*PROBLEM REQUIREMENTS*: Look in the material below for the line holding "kick -0.01 e". Set it down exactly, with each later line up to and including the line holding "2A_dip) 184 MHz".

*MATERIAL FOR THIS TASK*:

Simulation summary

Formula, Space group, System, Theory, Remark, Result
scandium trialuminide, "Pm-3m, No. 221", "Ti on Sc's site at the antiphase boundary on (111), R = 1/2[1-10]", RPBE on r2SCAN geometries, not checked against measurements; the reference site may not be converged, "ΔE_seg (site adjacent to the fault plane, nearest position, negative = segregation favored) -0.221 eV"
amorphous In-Ga-Zn oxide (In:Ga:Zn = 2:3:1), -, "O atom (bonded to 1 In and 3 Ga; 3.71 Å from the defect) at interstitial H (charge -1; as H on metal; nearest metals Zn at 1.6 Å, Ga at 2.6 Å, Ga at 2.7 Å, Ga at 3.1 Å and Ga at 3.1 Å)", LAK on r2SCAN geometries, "such values missed their lab check; a learned potential made the glass; usually not the lowest form at this charge; the sign means little, as η is near 1", C_Q(¹⁷O) 2.66 MHz
aqueous-phase scission of the silicon–germanium bond in Si(GeH3)(OH)2-GeH3 (a molecular model for SiGe) by the F⁻ ion, -, "plus 3 explicit H2O, etchant conc. 1 M, proceeding associatively", DLPNO-CCSD(T)/CBS//B3LYP-D4 plus ωB97M-V/SMD solvation, this method missed its lab check; the change with temperature is unreliable; ωB97M-V's barriers for Ge and SiGe are far above those from measured etch rates, per-bond log10 TST rate (rate in s⁻¹) for 1 M etchant at T = 80 °C 3.8
"(100)-oriented Si0.5Ge0.5 (2×1 reconstruction, starting termination of one H per dimer atom, subsequent HCl uptake of 2.4 nm⁻²)", -, "recoil ejection of GeH2 from the surface, surface-normal impulse toward the vacuum on all of GeH2, linked to the slab by 2 Ge–Ge bonds, its Ge located 3.11 Å below the uppermost atom, 1.22 nm² cell at 0 K", r2SCAN, Bader's method divides the host's own bonds unreliably, q_Bader of the kicked Ge (before the kick) 0.57 e; mean Bader charge on the bonded Ge neighbors before the kick -0.01 e
one N atom replacing one O atom in amorphous In-Zn oxide (In:Zn atomic ratio 1:3), -, "O site originally coordinated by three Zn at 1.95, 1.98 and 2.01 Å and one In at 2.22 Å", DD-PBE0, "a learned potential made the glass; not checked against measurements, and a related check on crystals missed; a single hole may be bound too weakly; one site in one model", effective correlation energy U_eff -0.18 eV
wurtzite zinc(II) oxide, "P63mc, No. 186", "Cu at the Zn position, charge 0, spin 1/2, about Cs symmetry, nucleus: Cu with 4 O at 1.89 to 2.01 Å, part of the defect and with the most spin", PBEsol on HSE06 geometries, "transition-metal guests' couplings missed their lab check; not a gapped ground state in this method; its structure isn't quite that of the measured centre; the orbital term is left out, and may be large", dipolar ⁶³Cu hyperfine coupling A_dip (A∥ = A_iso + 2A_dip) 184 MHz
amorphous Al2O3 with 7.2 OH per nm², -, "reaction O-H* + MoCl5 → O-MoCl4* + HCl at a full inhibitor layer of ethanethiol (bound by EtSH + OH* → C2H5S* + H2O; 4.5 per nm²), 1.11 nm² cell, gas at 10 Pa", transition-state theory on optB88-vdW//r2SCAN+rVV10, not checked against measurements; an unconfirmed saddle; one patch of a glass that a learned potential made; the slab has a lower form; with estimated vibrations, "log10 of the net rate per site in s⁻¹ at 250 °C, for this reaction in the absence of competing ones -12.0; log10 of the net rate per site in s⁻¹ at 400 °C, for this reaction in the absence of competing ones -9.8; log10 of the net rate per site in s⁻¹ at 550 °C, for this reaction in the absence of competing ones -8.5"
ScAl7N8, "Cm, No. 8", "C interstitial, ordered alloy", r2SCAN with HSE06 band edges, a lower state may be missing; the host's gap may be too narrow, trap level E_t − E_v (+/2+) 2.19 eV; trap depth E_c − E_t (+/2+) 3.15 eV; trap level E_t − E_v (0/+) 2.78 eV; trap depth E_c − E_t (0/+) 2.56 eV; trap level E_t − E_v (-/0) 3.57 eV; trap depth E_c − E_t (-/0) 1.77 eV
bare Mo(110), -, "C atom (in CO; bonded to O, and to 3 Mo of the surface) of reacted tricarbonyl(2,3-dimethylbutadiene)ruthenium (split into C8H10O2Ru (on Mo) and CO (on Mo)), coverage 0.89 per nm²", r2SCAN ΔSCF on r2SCAN+rVV10 geometries, "its lab check passed, but had no case like this; other products may be lower", Fermi-referenced C 1s XPS binding energy calibrated to a single measured peak 284.84 eV
reaction AlH2(acac)* → AlH(acac)* + H* on Al/Ir-terminated IrAl(110), -, acac: acetylacetonate, optB88-vdW//rev-vdW-DF2, the same calculation in rev-vdW-DF2 missed its lab check, apparent activation energy relative to the gas-phase reactant -3.35 eV
Me2S2 adsorbed on bare Cu(111), -, molecularly adsorbed at 1.14 per nm², vdW-DF2, "at best metastable, as a reacted form is lower in r2SCAN+rVV10", "min. d(S–Cu), adsorbate S to surface Cu 2.61 Å"
amorphous InGaZnO4, -, "O atom (bonded to 2 In, 1 Ga and 1 Zn at 1.81 to 2.30 Å), defect-free, quenched sample 8", LAK on r2SCAN geometries, "such values missed their lab check; a learned potential made the glass; the sign means little, as η is near 1", C_Q(¹⁷O) -2.97 MHz
Mo2RuB2, "Pnnm, No. 58", "DFT-r2SCAN optimised structure, c_0 < a_0 < b_0", r2SCAN + SOC, -, "ρλ along the a axis at constant λ 22.4 ×10⁻¹⁶ Ω m²; product of bulk resistivity and electron mean free path for current along b, with constant mean free path 12.8 ×10⁻¹⁶ Ω m²; (ρ₀λ)_c, constant mean free path 9.00 ×10⁻¹⁶ Ω m²; ρ·λ (constant-MFP model, with ρ taken as 3/Tr σ) 12.8 ×10⁻¹⁶ Ω m²"
(-111) face of bare monoclinic ZrO2, -, "ordered monolayer of the thiol C11H24S (R-SH → RS* + H*, R = undecyl, H* on a surface anion), 4.51 molecules/nm², 2 per cell", rev-vdW-DF2, "this kind of calculation missed its lab check; such changes were mostly too negative; protons moved, so the layer isn't quite the equation's product", "ΔWF upon coating (vacuum-level offset, band bending not included) -0.67 eV"
alpha-quartz silicon dioxide, -, "pair made of a Li interstitial and C at the Si position, defect charge of +1", r2SCAN, -, 2-atom average of the O net atomic charge (Bader) at 1.2 Å from the defect center -1.40 e; 2-atom average of the O net atomic charge (Bader) at 2.3 Å from the defect center -1.40 e; 2-atom average of the Si net atomic charge (Bader) at 2.8 Å from the defect center 3.23 e; 3-atom average of the O net atomic charge (Bader) at 3.1 Å from the defect center -1.63 e; 4-atom average of the Si net atomic charge (Bader) at 3.6 Å from the defect center 3.23 e; net atomic charge from Bader analysis for one Si atom 3.9 Å from the center of the defect 3.23 e
SiI3CH2CHCH2* → CH2CHCH2* + SiI3* over the Si-terminated (011) facet of IrSi (b < a < c), -, -, rev-vdW-DF2, this method missed its lab check, "intrinsic activation energy of the surface step, from the adsorbed reactant 0.80 eV; apparent activation energy relative to the gas-phase reactant -0.80 eV"
reaction Ir(C2H4)(acac)* → Ir(acac)* + C2H4* on Ir(211), -, acac: acetylacetonate, rev-vdW-DF2, DFT didn't follow the whole path, "breaking Ir-C bond distance at the TS 2.34 Å; imaginary frequency of the transition state (magnitude, rigid slab) 152 1/cm; Bader charge on the adsorbate in the transition state (net) -0.44 e; ZPVE correction to the forward barrier height -0.05 eV"
amorphous Si3N4 with NH2 and NH (rearranged configuration), -, "recoil ejection of H from the surface, PKA: outermost H with 1 H–N bond to the surface, E_PKA = 5.724 eV, direction: outward normal, cell: 1.16 nm², temperature: 0 K, one trajectory", r2SCAN molecular dynamics, a learned potential made the glass, strongest attractive force pulling the hydrogen atom back towards the surface 5.45 eV/Å; vertical rise Δz of H at maximum force 0.53 Å; ejection angle from the surface normal as the H clears the surface 45 deg; kinetic energy of the outgoing hydrogen atom transverse to the surface normal as it comes free 0.21 eV; kinetic energy E_k of the slab as the hydrogen atom comes free of the surface 0.24 eV; maximum substrate atom displacement at the moment of H escape 0.74 Å
tetragonal (P42/nmc) Hf0.5Zr0.5O2 with Sc on 6.25% of the cation sites and compensating vacancies on 1.56% of the O sites, -, "clamped to the polar phase's (111) plane at 0% biaxial strain, in its own lowest orientation, one quasi-random Hf15Zr15Sc2O63 cell", r2SCAN+rVV10, -, average AIM (Bader) charge of Sc 2.13 e; average AIM (Bader) charge of Hf 2.73 e; average AIM (Bader) charge of Zr 2.70 e; average AIM (Bader) charge of O -1.36 e
ZrCd, "P4/nmm, No. 129", cell and coordinates from the r²SCAN meta-GGA, HSE06 + Boltzmann transport with a constant mean free path, the same calculation in r2SCAN missed its lab check, apparent charge-carrier density from the modulus of the mean Hall constant at 295 K 2.36 ×10²² cm⁻³; Hall mobility μ_H at 295 K per nanometer of mean free path 1.94 cm²/(V s)
rutile GeO2, P42/mnm, "interstitial F, in the growth that favours it most, with chemical potentials relative to the elements of -2.36 eV for F", r2SCAN with HSE06 band edges, a lower state may be missing; not checked against measurements, formation energy at the VBM for charge state +1 3.17 eV; formation energy at the VBM for charge state 0 5.69 eV; formation energy at the VBM for charge state -1 7.73 eV; formation energy for E_F in the middle of the band gap 5.05 eV
indium(III) nitride, "P63mc, No. 186", "Sn on N's site at the I1 stacking fault on (0001), defect charge of -1", PBEsol on r2SCAN geometries, not checked against measurements, "dopant segregation energy at the site closest to the fault plane, taken from the side of the polar fault with the lower dopant energy, negative values meaning segregation is favored -0.084 eV"
CoSi(100) slab with one Mo atom substituted at the Co site 0.9 Å below its Co/Si-terminated surface, -, -, BEEF-vdW on rescaled rev-vdW-DF2 geometries, the same calculation in rev-vdW-DF2 missed its lab check on pure metals, segregation energy ΔE_seg referenced to a like site 4.3 Å beneath the surface (negative values favour this site) -0.80 eV
C2H6 on the mixed cobalt/silicon-terminated CoSi2 (110) surface, -, -, RPBE//rev-vdW-DF2, the same calculation in rev-vdW-DF2 missed its lab check, E_ads (negative if bound) 0.13 eV; formation energy relative to CH4(g) and H2(g) 0.96 eV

*TASK RESULT*:
"(100)-oriented Si0.5Ge0.5 (2×1 reconstruction, starting termination of one H per dimer atom, subsequent HCl uptake of 2.4 nm⁻²)", -, "recoil ejection of GeH2 from the surface, surface-normal impulse toward the vacuum on all of GeH2, linked to the slab by 2 Ge–Ge bonds, its Ge located 3.11 Å below the uppermost atom, 1.22 nm² cell at 0 K", r2SCAN, Bader's method divides the host's own bonds unreliably, q_Bader of the kicked Ge (before the kick) 0.57 e; mean Bader charge on the bonded Ge neighbors before the kick -0.01 e
one N atom replacing one O atom in amorphous In-Zn oxide (In:Zn atomic ratio 1:3), -, "O site originally coordinated by three Zn at 1.95, 1.98 and 2.01 Å and one In at 2.22 Å", DD-PBE0, "a learned potential made the glass; not checked against measurements, and a related check on crystals missed; a single hole may be bound too weakly; one site in one model", effective correlation energy U_eff -0.18 eV
wurtzite zinc(II) oxide, "P63mc, No. 186", "Cu at the Zn position, charge 0, spin 1/2, about Cs symmetry, nucleus: Cu with 4 O at 1.89 to 2.01 Å, part of the defect and with the most spin", PBEsol on HSE06 geometries, "transition-metal guests' couplings missed their lab check; not a gapped ground state in this method; its structure isn't quite that of the measured centre; the orbital term is left out, and may be large", dipolar ⁶³Cu hyperfine coupling A_dip (A∥ = A_iso + 2A_dip) 184 MHz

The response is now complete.